Each line from the one holding "Task: estimate the" to the last line below must be written out exactly, with no other output.

======== SUPPLIED RECORDS

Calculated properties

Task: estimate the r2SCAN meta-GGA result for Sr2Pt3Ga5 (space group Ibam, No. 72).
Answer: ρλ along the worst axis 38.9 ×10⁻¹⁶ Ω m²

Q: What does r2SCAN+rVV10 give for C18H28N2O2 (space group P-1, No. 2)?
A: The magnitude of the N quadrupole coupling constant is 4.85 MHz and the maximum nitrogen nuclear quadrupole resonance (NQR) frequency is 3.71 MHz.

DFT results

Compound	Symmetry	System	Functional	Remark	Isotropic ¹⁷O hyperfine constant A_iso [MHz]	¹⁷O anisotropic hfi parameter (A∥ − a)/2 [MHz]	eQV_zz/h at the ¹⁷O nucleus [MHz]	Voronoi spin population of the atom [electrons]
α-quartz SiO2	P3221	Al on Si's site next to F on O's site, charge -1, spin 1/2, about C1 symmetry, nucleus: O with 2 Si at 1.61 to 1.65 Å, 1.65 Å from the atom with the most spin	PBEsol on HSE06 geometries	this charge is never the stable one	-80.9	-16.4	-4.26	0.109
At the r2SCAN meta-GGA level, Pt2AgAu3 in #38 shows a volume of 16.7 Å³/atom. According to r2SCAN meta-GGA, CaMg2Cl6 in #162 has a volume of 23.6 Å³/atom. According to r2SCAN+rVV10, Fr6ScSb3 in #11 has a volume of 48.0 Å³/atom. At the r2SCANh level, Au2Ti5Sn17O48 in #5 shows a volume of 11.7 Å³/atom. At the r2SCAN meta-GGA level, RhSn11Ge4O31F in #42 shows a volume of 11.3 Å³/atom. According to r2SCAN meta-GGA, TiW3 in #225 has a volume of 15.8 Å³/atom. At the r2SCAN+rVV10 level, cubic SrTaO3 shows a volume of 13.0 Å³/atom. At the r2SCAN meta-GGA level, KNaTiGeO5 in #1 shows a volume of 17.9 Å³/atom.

================

> _WRITTEN ANSWER_:
Task: estimate the r2SCAN meta-GGA result for Sr2Pt3Ga5 (space group Ibam, No. 72).
Answer: ρλ along the worst axis 38.9 ×10⁻¹⁶ Ω m²

Q: What does r2SCAN+rVV10 give for C18H28N2O2 (space group P-1, No. 2)?
A: The magnitude of the N quadrupole coupling constant is 4.85 MHz and the maximum nitrogen nuclear quadrupole resonance (NQR) frequency is 3.71 MHz.

DFT results

Compound	Symmetry	System	Functional	Remark	Isotropic ¹⁷O hyperfine constant A_iso [MHz]	¹⁷O anisotropic hfi parameter (A∥ − a)/2 [MHz]	eQV_zz/h at the ¹⁷O nucleus [MHz]	Voronoi spin population of the atom [electrons]
α-quartz SiO2	P3221	Al on Si's site next to F on O's site, charge -1, spin 1/2, about C1 symmetry, nucleus: O with 2 Si at 1.61 to 1.65 Å, 1.65 Å from the atom with the most spin	PBEsol on HSE06 geometries	this charge is never the stable one	-80.9	-16.4	-4.26	0.109
At the r2SCAN meta-GGA level, Pt2AgAu3 in #38 shows a volume of 16.7 Å³/atom. According to r2SCAN meta-GGA, CaMg2Cl6 in #162 has a volume of 23.6 Å³/atom. According to r2SCAN+rVV10, Fr6ScSb3 in #11 has a volume of 48.0 Å³/atom. At the r2SCANh level, Au2Ti5Sn17O48 in #5 shows a volume of 11.7 Å³/atom. At the r2SCAN meta-GGA level, RhSn11Ge4O31F in #42 shows a volume of 11.3 Å³/atom. According to r2SCAN meta-GGA, TiW3 in #225 has a volume of 15.8 Å³/atom. At the r2SCAN+rVV10 level, cubic SrTaO3 shows a volume of 13.0 Å³/atom. At the r2SCAN meta-GGA level, KNaTiGeO5 in #1 shows a volume of 17.9 Å³/atom.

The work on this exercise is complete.